● **REQUIRED ACTION**:
When you reach the line containing "Relaxed surfaces of LiLa2Se3 (P-3m1)" in the entries below, start writing out each line exactly, and stop after the line containing "Se 0 2.47 16.377".

[Recorded data]
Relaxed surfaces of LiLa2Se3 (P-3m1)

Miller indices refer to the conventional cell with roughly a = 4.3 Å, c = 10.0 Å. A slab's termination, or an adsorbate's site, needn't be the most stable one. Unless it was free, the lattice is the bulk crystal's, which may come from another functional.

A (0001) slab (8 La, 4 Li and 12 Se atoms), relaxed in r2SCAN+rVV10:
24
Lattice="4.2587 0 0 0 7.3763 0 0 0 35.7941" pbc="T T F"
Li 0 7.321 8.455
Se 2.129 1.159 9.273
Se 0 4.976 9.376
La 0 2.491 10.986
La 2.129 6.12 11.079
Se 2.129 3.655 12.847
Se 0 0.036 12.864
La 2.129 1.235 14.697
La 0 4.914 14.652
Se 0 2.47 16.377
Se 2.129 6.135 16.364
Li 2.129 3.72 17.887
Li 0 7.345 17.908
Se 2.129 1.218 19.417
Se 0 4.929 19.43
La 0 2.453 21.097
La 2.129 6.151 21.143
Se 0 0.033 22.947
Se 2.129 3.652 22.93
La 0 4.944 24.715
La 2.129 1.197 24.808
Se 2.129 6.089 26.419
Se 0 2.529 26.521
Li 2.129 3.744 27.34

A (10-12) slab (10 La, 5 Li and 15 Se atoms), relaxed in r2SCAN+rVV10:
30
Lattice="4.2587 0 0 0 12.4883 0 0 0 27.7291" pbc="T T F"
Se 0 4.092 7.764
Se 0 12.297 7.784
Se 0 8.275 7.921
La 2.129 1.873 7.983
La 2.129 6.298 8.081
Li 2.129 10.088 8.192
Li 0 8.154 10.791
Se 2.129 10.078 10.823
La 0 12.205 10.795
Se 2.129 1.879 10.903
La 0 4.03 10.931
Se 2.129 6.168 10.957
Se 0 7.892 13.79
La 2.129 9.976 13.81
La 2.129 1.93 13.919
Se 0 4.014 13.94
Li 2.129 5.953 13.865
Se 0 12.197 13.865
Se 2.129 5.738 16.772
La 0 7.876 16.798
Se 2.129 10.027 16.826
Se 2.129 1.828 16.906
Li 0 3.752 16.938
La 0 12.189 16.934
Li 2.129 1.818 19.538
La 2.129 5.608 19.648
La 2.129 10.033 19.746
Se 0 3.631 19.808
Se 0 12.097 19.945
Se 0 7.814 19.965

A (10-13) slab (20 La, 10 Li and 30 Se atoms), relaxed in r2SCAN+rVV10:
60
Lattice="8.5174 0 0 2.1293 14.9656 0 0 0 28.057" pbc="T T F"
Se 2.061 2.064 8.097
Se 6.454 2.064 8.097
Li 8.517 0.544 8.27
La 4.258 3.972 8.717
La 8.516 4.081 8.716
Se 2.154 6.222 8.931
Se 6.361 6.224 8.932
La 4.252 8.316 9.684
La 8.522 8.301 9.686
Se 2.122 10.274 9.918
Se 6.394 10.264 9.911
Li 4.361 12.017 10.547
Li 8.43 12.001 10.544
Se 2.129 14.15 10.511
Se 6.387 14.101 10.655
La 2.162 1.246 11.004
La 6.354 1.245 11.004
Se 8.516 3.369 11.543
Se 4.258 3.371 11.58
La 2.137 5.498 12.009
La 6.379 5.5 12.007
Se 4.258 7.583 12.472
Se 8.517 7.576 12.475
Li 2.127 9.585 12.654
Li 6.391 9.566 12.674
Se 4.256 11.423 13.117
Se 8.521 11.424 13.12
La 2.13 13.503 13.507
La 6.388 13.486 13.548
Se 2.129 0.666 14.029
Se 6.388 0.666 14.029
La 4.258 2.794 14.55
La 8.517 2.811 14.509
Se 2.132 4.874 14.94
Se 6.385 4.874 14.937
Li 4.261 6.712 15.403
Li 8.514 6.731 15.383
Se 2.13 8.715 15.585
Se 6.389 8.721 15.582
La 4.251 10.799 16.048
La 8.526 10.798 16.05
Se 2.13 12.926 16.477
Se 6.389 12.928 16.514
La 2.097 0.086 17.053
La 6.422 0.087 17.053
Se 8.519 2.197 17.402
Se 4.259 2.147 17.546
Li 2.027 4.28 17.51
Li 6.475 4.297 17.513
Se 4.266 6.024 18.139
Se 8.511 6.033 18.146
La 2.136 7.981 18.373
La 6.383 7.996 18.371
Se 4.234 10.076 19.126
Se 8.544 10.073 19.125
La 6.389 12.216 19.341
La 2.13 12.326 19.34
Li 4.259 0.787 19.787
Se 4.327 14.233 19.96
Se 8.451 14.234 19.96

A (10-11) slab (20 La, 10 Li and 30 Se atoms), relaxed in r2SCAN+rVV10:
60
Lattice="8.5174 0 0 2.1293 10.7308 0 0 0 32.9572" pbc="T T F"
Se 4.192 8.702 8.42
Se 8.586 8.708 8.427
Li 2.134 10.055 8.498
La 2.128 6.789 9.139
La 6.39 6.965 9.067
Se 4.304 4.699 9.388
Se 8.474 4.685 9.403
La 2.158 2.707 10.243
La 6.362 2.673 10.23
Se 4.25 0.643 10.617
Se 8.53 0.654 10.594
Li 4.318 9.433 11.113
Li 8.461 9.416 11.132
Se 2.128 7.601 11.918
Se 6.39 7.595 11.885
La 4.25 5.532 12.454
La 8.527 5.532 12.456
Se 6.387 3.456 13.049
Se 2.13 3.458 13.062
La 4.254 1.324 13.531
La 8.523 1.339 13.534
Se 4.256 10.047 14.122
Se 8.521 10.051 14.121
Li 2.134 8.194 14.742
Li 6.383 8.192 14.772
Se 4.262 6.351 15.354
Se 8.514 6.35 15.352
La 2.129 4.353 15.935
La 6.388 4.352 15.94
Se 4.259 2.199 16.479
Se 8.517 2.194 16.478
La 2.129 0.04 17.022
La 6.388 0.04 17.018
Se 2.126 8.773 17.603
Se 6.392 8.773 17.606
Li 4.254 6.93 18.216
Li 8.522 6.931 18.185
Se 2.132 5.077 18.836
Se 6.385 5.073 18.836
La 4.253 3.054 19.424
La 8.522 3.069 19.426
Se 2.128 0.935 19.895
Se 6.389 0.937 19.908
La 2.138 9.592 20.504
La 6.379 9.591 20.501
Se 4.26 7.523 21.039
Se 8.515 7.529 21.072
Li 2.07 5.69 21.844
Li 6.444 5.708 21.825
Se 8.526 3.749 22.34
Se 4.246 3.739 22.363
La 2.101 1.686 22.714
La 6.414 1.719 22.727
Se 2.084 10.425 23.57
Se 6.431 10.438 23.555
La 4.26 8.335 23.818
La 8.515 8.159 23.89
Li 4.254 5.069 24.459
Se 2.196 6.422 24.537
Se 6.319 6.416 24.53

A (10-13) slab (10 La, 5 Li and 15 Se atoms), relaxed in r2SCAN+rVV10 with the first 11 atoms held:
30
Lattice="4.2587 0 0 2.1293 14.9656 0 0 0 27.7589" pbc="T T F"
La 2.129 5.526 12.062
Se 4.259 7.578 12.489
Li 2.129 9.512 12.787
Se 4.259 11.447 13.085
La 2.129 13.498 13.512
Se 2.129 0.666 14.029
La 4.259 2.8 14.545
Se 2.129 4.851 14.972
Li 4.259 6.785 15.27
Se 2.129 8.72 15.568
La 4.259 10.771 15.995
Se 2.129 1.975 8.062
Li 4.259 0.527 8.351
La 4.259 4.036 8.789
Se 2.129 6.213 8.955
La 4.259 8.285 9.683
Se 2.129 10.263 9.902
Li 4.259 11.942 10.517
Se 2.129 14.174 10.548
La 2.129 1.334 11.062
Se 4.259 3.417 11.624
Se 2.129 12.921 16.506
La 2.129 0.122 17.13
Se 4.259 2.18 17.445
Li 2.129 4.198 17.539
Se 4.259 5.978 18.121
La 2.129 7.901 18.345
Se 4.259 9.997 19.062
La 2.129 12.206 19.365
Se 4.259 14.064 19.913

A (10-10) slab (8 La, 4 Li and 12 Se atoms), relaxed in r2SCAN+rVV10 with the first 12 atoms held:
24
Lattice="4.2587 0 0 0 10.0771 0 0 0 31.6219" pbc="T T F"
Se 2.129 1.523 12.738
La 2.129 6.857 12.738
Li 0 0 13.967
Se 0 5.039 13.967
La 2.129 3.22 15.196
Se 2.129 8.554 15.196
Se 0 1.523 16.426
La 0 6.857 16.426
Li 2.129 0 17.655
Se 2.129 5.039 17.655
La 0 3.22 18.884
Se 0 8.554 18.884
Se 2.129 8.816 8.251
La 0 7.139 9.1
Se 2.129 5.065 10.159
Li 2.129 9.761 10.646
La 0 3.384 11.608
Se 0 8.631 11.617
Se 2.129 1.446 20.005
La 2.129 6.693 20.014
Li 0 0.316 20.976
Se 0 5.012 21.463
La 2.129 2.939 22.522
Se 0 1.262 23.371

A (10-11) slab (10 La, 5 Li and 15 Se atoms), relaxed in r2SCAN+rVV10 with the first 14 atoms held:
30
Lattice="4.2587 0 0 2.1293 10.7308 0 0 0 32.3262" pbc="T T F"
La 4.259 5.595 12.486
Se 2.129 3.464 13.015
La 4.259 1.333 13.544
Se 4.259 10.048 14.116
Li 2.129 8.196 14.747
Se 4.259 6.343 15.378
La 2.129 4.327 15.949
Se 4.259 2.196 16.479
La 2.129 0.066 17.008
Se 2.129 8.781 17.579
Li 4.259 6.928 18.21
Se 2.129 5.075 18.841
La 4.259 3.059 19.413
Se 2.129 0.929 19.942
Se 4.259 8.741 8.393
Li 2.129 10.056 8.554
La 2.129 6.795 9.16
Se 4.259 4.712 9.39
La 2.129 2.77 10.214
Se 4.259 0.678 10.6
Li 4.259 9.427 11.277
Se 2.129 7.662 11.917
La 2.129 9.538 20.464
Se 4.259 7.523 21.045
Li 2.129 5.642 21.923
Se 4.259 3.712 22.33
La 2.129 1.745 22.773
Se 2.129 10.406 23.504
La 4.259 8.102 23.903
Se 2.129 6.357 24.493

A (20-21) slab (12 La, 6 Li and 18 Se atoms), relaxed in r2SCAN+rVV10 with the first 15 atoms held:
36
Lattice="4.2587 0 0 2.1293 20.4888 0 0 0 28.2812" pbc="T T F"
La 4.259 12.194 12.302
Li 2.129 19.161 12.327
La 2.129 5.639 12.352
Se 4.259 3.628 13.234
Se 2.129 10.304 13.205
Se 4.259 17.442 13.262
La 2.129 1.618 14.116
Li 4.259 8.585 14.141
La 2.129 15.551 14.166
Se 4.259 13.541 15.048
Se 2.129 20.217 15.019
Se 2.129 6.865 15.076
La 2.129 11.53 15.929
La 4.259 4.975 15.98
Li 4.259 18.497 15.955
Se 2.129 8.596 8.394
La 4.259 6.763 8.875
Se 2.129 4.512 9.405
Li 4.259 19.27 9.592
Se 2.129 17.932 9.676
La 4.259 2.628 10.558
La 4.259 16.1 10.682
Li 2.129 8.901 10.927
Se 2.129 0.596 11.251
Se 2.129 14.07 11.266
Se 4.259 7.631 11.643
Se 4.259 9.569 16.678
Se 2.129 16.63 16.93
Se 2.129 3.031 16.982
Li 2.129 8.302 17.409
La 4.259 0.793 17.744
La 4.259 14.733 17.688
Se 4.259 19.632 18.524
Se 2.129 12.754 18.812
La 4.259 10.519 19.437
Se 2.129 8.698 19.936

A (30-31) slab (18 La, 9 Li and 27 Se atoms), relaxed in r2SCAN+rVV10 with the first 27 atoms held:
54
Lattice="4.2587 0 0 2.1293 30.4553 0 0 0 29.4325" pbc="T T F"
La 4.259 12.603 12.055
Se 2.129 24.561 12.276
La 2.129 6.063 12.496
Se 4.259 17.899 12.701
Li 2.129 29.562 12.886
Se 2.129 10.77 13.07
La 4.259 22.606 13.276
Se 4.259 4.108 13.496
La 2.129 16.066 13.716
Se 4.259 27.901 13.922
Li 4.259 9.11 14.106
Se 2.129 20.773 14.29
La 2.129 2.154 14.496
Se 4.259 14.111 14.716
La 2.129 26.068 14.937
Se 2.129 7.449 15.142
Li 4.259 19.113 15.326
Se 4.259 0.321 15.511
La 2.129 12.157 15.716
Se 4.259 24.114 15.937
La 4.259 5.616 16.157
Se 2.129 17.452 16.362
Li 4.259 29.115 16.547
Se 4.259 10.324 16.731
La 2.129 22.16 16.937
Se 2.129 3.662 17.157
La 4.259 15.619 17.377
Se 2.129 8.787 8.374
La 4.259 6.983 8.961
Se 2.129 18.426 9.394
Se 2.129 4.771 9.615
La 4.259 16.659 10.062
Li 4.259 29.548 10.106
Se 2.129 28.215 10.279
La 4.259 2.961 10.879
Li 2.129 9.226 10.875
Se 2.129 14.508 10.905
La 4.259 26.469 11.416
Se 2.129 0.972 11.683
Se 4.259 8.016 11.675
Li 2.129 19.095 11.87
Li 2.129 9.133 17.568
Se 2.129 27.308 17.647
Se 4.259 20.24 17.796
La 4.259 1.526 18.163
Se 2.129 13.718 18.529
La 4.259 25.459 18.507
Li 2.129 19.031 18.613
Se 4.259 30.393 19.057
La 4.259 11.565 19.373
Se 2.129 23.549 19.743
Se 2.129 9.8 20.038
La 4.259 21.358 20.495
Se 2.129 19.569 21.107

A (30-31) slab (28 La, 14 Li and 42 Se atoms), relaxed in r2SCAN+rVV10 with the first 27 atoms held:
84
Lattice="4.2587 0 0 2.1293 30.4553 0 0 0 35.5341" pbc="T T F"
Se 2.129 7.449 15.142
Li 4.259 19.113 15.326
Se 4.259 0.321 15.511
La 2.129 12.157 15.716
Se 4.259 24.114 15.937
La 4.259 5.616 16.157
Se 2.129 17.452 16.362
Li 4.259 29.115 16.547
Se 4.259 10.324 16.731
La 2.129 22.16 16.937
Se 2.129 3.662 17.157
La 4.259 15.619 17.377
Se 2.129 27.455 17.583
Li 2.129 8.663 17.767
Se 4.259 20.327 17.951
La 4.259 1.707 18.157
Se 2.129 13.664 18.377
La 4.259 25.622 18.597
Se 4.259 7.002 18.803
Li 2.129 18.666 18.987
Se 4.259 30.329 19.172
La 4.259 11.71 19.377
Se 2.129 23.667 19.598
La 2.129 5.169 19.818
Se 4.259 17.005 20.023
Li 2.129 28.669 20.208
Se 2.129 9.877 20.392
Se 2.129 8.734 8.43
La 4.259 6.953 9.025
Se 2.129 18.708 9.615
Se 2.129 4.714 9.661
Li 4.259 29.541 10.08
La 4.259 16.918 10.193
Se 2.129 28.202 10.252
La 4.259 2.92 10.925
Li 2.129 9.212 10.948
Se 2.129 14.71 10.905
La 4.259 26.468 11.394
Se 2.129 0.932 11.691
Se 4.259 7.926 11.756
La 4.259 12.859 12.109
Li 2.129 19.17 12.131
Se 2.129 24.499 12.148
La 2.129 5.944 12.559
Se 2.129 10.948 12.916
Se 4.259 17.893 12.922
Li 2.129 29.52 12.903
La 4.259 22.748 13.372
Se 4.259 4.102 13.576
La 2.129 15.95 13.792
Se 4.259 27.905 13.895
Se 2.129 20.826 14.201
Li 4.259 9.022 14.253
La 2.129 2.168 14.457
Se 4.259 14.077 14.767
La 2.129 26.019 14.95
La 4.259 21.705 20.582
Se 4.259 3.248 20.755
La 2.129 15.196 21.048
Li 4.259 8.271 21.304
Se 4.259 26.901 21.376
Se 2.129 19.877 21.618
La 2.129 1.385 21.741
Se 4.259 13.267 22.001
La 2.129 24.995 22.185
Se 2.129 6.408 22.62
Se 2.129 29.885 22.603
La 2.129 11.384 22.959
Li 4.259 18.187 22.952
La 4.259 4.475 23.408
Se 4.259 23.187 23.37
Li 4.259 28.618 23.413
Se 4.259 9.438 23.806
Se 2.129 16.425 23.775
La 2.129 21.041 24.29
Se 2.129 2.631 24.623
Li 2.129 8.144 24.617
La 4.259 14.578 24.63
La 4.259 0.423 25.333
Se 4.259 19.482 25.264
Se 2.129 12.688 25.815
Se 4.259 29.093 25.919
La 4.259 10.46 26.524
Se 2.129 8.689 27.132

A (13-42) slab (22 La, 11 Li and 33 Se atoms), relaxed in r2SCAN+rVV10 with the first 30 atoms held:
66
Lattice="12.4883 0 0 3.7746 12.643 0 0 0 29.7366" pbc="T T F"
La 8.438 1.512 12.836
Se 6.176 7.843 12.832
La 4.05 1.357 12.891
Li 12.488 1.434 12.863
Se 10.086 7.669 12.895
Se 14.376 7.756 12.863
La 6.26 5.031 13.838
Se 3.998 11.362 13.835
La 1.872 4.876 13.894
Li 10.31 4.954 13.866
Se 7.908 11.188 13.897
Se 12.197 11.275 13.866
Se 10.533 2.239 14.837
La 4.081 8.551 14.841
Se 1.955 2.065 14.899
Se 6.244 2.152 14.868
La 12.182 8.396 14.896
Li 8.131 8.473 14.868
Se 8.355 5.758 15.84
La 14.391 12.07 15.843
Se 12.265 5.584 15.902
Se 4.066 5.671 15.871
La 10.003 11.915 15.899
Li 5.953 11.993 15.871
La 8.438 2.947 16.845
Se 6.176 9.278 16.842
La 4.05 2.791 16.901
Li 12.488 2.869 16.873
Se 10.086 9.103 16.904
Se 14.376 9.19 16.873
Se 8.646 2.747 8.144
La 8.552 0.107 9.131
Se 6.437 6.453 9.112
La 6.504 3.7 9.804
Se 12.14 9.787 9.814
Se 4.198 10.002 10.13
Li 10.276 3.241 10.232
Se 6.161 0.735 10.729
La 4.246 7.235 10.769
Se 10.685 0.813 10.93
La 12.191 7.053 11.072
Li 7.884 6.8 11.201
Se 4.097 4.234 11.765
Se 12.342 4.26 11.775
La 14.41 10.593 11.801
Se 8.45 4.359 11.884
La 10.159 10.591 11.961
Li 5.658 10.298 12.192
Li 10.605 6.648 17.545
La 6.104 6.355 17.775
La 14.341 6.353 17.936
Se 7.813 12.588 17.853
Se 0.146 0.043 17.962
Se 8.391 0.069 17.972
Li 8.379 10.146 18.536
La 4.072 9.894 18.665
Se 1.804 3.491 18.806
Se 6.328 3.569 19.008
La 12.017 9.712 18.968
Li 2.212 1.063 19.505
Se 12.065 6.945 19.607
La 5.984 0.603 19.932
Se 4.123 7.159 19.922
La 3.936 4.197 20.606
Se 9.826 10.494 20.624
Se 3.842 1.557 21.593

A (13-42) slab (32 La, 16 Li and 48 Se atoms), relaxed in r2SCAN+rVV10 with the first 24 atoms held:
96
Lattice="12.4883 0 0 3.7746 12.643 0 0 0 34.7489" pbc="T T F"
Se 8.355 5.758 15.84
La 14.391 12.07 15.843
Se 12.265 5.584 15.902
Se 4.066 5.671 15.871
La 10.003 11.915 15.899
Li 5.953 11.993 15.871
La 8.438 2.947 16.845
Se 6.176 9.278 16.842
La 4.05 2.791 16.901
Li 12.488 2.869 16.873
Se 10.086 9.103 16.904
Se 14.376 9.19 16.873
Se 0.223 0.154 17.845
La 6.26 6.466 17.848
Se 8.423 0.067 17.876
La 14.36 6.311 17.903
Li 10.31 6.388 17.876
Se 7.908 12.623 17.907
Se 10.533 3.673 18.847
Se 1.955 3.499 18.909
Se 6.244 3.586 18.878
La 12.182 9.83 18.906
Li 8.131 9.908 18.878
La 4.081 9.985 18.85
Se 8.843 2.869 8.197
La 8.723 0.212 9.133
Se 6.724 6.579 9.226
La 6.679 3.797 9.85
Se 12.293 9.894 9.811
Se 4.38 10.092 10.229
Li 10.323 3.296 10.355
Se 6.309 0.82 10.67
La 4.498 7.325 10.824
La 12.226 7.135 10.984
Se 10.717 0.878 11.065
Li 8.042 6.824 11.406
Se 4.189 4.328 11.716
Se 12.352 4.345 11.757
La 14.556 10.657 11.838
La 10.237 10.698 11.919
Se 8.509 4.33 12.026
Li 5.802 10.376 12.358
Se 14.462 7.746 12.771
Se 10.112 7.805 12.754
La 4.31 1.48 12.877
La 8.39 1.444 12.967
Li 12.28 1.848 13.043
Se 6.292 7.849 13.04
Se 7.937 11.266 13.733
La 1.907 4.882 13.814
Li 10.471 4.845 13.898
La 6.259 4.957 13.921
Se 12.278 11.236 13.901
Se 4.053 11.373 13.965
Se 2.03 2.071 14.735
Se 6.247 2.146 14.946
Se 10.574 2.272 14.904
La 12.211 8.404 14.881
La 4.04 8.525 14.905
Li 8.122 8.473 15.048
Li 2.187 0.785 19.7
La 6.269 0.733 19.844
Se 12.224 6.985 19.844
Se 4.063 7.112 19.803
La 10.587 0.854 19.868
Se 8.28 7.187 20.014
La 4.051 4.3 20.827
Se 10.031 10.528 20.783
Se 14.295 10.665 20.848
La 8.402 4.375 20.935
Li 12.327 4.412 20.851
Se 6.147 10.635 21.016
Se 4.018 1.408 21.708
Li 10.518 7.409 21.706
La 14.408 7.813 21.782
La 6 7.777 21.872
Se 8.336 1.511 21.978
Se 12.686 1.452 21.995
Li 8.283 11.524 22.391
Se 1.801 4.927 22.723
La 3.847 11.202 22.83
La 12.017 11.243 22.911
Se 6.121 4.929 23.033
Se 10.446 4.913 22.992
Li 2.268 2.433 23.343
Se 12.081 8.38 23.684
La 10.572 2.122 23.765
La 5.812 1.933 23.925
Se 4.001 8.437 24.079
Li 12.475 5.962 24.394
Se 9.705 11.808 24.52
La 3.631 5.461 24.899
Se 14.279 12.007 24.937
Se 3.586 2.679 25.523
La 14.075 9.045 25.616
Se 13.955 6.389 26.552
---
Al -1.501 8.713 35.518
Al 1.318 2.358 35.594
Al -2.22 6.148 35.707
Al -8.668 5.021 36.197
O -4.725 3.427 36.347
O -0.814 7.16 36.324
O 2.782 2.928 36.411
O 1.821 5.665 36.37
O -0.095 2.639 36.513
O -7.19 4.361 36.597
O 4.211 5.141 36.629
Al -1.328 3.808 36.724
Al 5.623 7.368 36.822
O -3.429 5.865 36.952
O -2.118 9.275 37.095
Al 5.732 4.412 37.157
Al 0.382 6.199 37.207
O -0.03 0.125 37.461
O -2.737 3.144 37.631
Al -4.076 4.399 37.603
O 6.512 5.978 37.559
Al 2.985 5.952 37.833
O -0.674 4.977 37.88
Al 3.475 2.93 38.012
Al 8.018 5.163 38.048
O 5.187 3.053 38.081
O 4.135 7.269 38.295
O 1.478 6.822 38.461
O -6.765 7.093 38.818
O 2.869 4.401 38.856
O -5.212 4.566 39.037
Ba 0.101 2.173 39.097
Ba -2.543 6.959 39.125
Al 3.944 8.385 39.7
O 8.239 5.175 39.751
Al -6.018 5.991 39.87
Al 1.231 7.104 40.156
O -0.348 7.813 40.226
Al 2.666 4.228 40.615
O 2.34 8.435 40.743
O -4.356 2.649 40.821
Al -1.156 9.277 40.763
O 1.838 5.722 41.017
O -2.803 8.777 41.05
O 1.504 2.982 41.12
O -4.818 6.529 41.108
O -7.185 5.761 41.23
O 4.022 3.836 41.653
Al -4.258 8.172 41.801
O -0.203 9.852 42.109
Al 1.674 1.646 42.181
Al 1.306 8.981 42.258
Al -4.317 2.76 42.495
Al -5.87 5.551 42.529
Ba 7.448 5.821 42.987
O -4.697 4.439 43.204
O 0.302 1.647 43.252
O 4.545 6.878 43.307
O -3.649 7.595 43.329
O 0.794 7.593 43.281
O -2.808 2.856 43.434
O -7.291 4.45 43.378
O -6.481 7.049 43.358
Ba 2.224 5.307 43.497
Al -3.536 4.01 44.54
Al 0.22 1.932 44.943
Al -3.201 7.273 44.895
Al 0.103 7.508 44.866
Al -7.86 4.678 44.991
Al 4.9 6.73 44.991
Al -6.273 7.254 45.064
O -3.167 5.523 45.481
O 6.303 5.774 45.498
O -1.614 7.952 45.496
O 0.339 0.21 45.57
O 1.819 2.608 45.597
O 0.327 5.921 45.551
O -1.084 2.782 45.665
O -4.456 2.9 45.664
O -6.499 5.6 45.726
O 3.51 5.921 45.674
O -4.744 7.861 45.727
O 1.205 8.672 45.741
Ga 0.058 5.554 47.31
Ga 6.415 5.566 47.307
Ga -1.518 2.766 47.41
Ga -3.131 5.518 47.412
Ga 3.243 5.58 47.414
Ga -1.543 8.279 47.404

● **OUTPUT BELOW**:
Relaxed surfaces of LiLa2Se3 (P-3m1)

Miller indices refer to the conventional cell with roughly a = 4.3 Å, c = 10.0 Å. A slab's termination, or an adsorbate's site, needn't be the most stable one. Unless it was free, the lattice is the bulk crystal's, which may come from another functional.

A (0001) slab (8 La, 4 Li and 12 Se atoms), relaxed in r2SCAN+rVV10:
24
Lattice="4.2587 0 0 0 7.3763 0 0 0 35.7941" pbc="T T F"
Li 0 7.321 8.455
Se 2.129 1.159 9.273
Se 0 4.976 9.376
La 0 2.491 10.986
La 2.129 6.12 11.079
Se 2.129 3.655 12.847
Se 0 0.036 12.864
La 2.129 1.235 14.697
La 0 4.914 14.652
Se 0 2.47 16.377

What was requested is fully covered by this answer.